Problem statement> The required output is the line with "moment [μB per" and each line that follows it to the end of the entries below, copied exactly and with nothing added.

· · · ·

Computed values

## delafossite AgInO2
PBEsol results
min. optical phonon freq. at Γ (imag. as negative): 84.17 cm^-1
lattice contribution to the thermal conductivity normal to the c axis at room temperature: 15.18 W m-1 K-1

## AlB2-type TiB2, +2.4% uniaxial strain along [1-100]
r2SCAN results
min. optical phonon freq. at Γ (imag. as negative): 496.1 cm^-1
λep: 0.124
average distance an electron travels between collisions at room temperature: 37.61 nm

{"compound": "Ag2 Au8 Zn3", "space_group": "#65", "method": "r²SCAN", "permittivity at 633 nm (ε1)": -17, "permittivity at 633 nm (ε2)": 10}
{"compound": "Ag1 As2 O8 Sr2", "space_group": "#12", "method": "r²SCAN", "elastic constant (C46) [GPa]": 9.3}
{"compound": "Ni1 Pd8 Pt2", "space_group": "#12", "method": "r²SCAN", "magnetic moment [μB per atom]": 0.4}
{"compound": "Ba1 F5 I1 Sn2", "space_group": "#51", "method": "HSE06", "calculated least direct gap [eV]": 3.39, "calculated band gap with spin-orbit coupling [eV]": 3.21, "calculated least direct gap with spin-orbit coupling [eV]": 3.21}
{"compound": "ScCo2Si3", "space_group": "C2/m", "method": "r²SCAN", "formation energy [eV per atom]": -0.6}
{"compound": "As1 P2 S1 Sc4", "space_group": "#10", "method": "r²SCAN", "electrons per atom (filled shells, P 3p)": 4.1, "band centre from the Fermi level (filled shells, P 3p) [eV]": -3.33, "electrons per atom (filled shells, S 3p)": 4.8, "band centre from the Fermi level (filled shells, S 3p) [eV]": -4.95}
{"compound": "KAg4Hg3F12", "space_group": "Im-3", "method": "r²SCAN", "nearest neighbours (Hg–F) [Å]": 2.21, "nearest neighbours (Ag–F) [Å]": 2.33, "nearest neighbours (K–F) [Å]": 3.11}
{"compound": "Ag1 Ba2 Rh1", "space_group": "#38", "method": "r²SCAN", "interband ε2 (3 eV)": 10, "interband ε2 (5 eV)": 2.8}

· · · ·

Task output>
{"compound": "Ni1 Pd8 Pt2", "space_group": "#12", "method": "r²SCAN", "magnetic moment [μB per atom]": 0.4}
{"compound": "Ba1 F5 I1 Sn2", "space_group": "#51", "method": "HSE06", "calculated least direct gap [eV]": 3.39, "calculated band gap with spin-orbit coupling [eV]": 3.21, "calculated least direct gap with spin-orbit coupling [eV]": 3.21}
{"compound": "ScCo2Si3", "space_group": "C2/m", "method": "r²SCAN", "formation energy [eV per atom]": -0.6}
{"compound": "As1 P2 S1 Sc4", "space_group": "#10", "method": "r²SCAN", "electrons per atom (filled shells, P 3p)": 4.1, "band centre from the Fermi level (filled shells, P 3p) [eV]": -3.33, "electrons per atom (filled shells, S 3p)": 4.8, "band centre from the Fermi level (filled shells, S 3p) [eV]": -4.95}
{"compound": "KAg4Hg3F12", "space_group": "Im-3", "method": "r²SCAN", "nearest neighbours (Hg–F) [Å]": 2.21, "nearest neighbours (Ag–F) [Å]": 2.33, "nearest neighbours (K–F) [Å]": 3.11}
{"compound": "Ag1 Ba2 Rh1", "space_group": "#38", "method": "r²SCAN", "interband ε2 (3 eV)": 10, "interband ε2 (5 eV)": 2.8}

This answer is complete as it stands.